Each entry must appear in the answer exactly as written.

## EXCERPTED RECORDS
··········
Formula, Symmetry, Case, Functional, Remark, Result
rock salt columbium carbide, Fm3̄m, +2.25% uniaxial strain along [111], BEEF-vdW, -, lowest optical phonon at the zone centre (negative if imaginary) 498.8 cm⁻¹
Pt₃Al, Fm3̄m, -, r²SCAN, -, lowest optical phonon at the zone centre (negative if imaginary) 72.02 cm⁻¹
stannous telluride (SnTe), Pnma, -, rVV10, -, lowest optical phonon at the zone centre (negative if imaginary) 14.14 cm⁻¹
L12 TiIr3, Pm-3m, -1% biaxial strain in the (001) plane, r²SCAN, -, lowest optical phonon at the zone centre (negative if imaginary) 130.0 cm⁻¹
ordered Cd₀.₈Hg₀.₂Te, R3m, +1.5% shear strain between [11-20] and [0001], PBEsol, -, lowest optical phonon at the zone centre (negative if imaginary) 17.91 cm⁻¹
plumbic oxide (PbO₂), Pnnm, -, PBEsol, -, lowest optical phonon at the zone centre (negative if imaginary) 13.07 cm⁻¹
white tin (elemental tin), -, +2% biaxial strain in the (110) plane, PET-OMAD-S (machine-learned potential), -, lowest optical phonon at the zone centre (negative if imaginary) 41.05 cm⁻¹
ordered In₀.₂₅Al₀.₇₅P₀.₇₅Sb₀.₂₅, P3m1, -, LDA, -, lowest optical phonon at the zone centre (negative if imaginary) 44.17 cm⁻¹
Fe₂PtPd, P4/mmm, +2.4% biaxial strain in the (001) plane, r²SCAN, -, lowest optical phonon at the zone centre (negative if imaginary) 105.5 cm⁻¹
Na₂HgSiS₄, I4̄2m, "-4.5% uniaxial strain along [110], other dimensions held", HSE06, -, lowest optical phonon at the zone centre (negative if imaginary) 39.33 cm⁻¹
ordered Cd₀.₆₂₅Hg₀.₃₇₅S, P3m1, -, Stillinger-Weber (force field), -, lowest optical phonon at the zone centre (negative if imaginary) 26.66 cm⁻¹
wurtzite boron monophosphide, P6₃mc, +1.5% biaxial strain in the (11-20) plane, r²SCAN, -, lowest optical phonon at the zone centre (negative if imaginary) 225.7 cm⁻¹
ordered LiBa₀.₅Ca₀.₅Sb, P3̄m1, -, vdW-DF3-opt2, -, lowest optical phonon at the zone centre (negative if imaginary) 72.44 cm⁻¹
MoZr₂Se₃Te₃, Cm, -, r2SCAN+rVV10, not the ground state, lowest optical phonon at the zone centre (negative if imaginary) 59.43 cm⁻¹
SnTaNbO₆, Cm, -, PBEsol, -, lowest optical phonon at the zone centre (negative if imaginary) -66.60 cm⁻¹; mean electronic relative permittivity 5.507; long-wavelength refractive index (mean over directions) 2.347
SrMgZn₂Ge₂, P3̄m1, "-2.4% biaxial strain in the (0001) plane, other dimensions held", PET-MAD-S 1.6 (machine-learned potential), -, lowest optical phonon at the zone centre (negative if imaginary) 78.77 cm⁻¹
Si₂CSn, Fmm2, "+3% biaxial strain in the (010) plane, other dimensions held", BEEF-vdW, -, lowest optical phonon at the zone centre (negative if imaginary) 140.4 cm⁻¹
CdZn3Se4, P-4m2, +0.75% biaxial strain in the (110) plane, CHGNet 0.3.0 (machine-learned potential), -, lowest optical phonon at the zone centre (negative if imaginary) 27.26 cm⁻¹
NaCuC₂, P4/mmm, -, PET-MAD-S 1.6 (machine-learned potential), -, lowest optical phonon at the zone centre (negative if imaginary) 83.50 cm⁻¹
TaCuGe, P6₃/mmc, -, HISS, -, lowest optical phonon at the zone centre (negative if imaginary) 79.45 cm⁻¹
PdSeO3, P21/m, "-2.4% biaxial strain in the (001) plane, other dimensions held", rVV10, doubtful: it relaxed to a cell whose proportions differ from the given one's by over 8%, lowest optical phonon at the zone centre (negative if imaginary) 99.33 cm⁻¹
moncheite (platinum ditelluride), -, -, SevenNet-l3i5 (machine-learned potential), -, lowest optical phonon at the zone centre (negative if imaginary) 91.11 cm⁻¹
Mn2OsSi, Pmmm, +1.2% biaxial strain in the (100) plane, MACE-MPA-0 (machine-learned potential), -, lowest optical phonon at the zone centre (negative if imaginary) 48.68 cm⁻¹
Bi₃AlTe₆, R3m, -, r2SCAN+D3(BJ), -, lowest optical phonon at the zone centre (negative if imaginary) 15.15 cm⁻¹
··········
## WRITTEN REPLY
Formula, Symmetry, Case, Functional, Remark, Result
rock salt columbium carbide, Fm3̄m, +2.25% uniaxial strain along [111], BEEF-vdW, -, lowest optical phonon at the zone centre (negative if imaginary) 498.8 cm⁻¹
Pt₃Al, Fm3̄m, -, r²SCAN, -, lowest optical phonon at the zone centre (negative if imaginary) 72.02 cm⁻¹
stannous telluride (SnTe), Pnma, -, rVV10, -, lowest optical phonon at the zone centre (negative if imaginary) 14.14 cm⁻¹
L12 TiIr3, Pm-3m, -1% biaxial strain in the (001) plane, r²SCAN, -, lowest optical phonon at the zone centre (negative if imaginary) 130.0 cm⁻¹
ordered Cd₀.₈Hg₀.₂Te, R3m, +1.5% shear strain between [11-20] and [0001], PBEsol, -, lowest optical phonon at the zone centre (negative if imaginary) 17.91 cm⁻¹
plumbic oxide (PbO₂), Pnnm, -, PBEsol, -, lowest optical phonon at the zone centre (negative if imaginary) 13.07 cm⁻¹
white tin (elemental tin), -, +2% biaxial strain in the (110) plane, PET-OMAD-S (machine-learned potential), -, lowest optical phonon at the zone centre (negative if imaginary) 41.05 cm⁻¹
ordered In₀.₂₅Al₀.₇₅P₀.₇₅Sb₀.₂₅, P3m1, -, LDA, -, lowest optical phonon at the zone centre (negative if imaginary) 44.17 cm⁻¹
Fe₂PtPd, P4/mmm, +2.4% biaxial strain in the (001) plane, r²SCAN, -, lowest optical phonon at the zone centre (negative if imaginary) 105.5 cm⁻¹
Na₂HgSiS₄, I4̄2m, "-4.5% uniaxial strain along [110], other dimensions held", HSE06, -, lowest optical phonon at the zone centre (negative if imaginary) 39.33 cm⁻¹
ordered Cd₀.₆₂₅Hg₀.₃₇₅S, P3m1, -, Stillinger-Weber (force field), -, lowest optical phonon at the zone centre (negative if imaginary) 26.66 cm⁻¹
wurtzite boron monophosphide, P6₃mc, +1.5% biaxial strain in the (11-20) plane, r²SCAN, -, lowest optical phonon at the zone centre (negative if imaginary) 225.7 cm⁻¹
ordered LiBa₀.₅Ca₀.₅Sb, P3̄m1, -, vdW-DF3-opt2, -, lowest optical phonon at the zone centre (negative if imaginary) 72.44 cm⁻¹
MoZr₂Se₃Te₃, Cm, -, r2SCAN+rVV10, not the ground state, lowest optical phonon at the zone centre (negative if imaginary) 59.43 cm⁻¹
SnTaNbO₆, Cm, -, PBEsol, -, lowest optical phonon at the zone centre (negative if imaginary) -66.60 cm⁻¹; mean electronic relative permittivity 5.507; long-wavelength refractive index (mean over directions) 2.347
SrMgZn₂Ge₂, P3̄m1, "-2.4% biaxial strain in the (0001) plane, other dimensions held", PET-MAD-S 1.6 (machine-learned potential), -, lowest optical phonon at the zone centre (negative if imaginary) 78.77 cm⁻¹
Si₂CSn, Fmm2, "+3% biaxial strain in the (010) plane, other dimensions held", BEEF-vdW, -, lowest optical phonon at the zone centre (negative if imaginary) 140.4 cm⁻¹
CdZn3Se4, P-4m2, +0.75% biaxial strain in the (110) plane, CHGNet 0.3.0 (machine-learned potential), -, lowest optical phonon at the zone centre (negative if imaginary) 27.26 cm⁻¹
NaCuC₂, P4/mmm, -, PET-MAD-S 1.6 (machine-learned potential), -, lowest optical phonon at the zone centre (negative if imaginary) 83.50 cm⁻¹
TaCuGe, P6₃/mmc, -, HISS, -, lowest optical phonon at the zone centre (negative if imaginary) 79.45 cm⁻¹
PdSeO3, P21/m, "-2.4% biaxial strain in the (001) plane, other dimensions held", rVV10, doubtful: it relaxed to a cell whose proportions differ from the given one's by over 8%, lowest optical phonon at the zone centre (negative if imaginary) 99.33 cm⁻¹
moncheite (platinum ditelluride), -, -, SevenNet-l3i5 (machine-learned potential), -, lowest optical phonon at the zone centre (negative if imaginary) 91.11 cm⁻¹
Mn2OsSi, Pmmm, +1.2% biaxial strain in the (100) plane, MACE-MPA-0 (machine-learned potential), -, lowest optical phonon at the zone centre (negative if imaginary) 48.68 cm⁻¹
Bi₃AlTe₆, R3m, -, r2SCAN+D3(BJ), -, lowest optical phonon at the zone centre (negative if imaginary) 15.15 cm⁻¹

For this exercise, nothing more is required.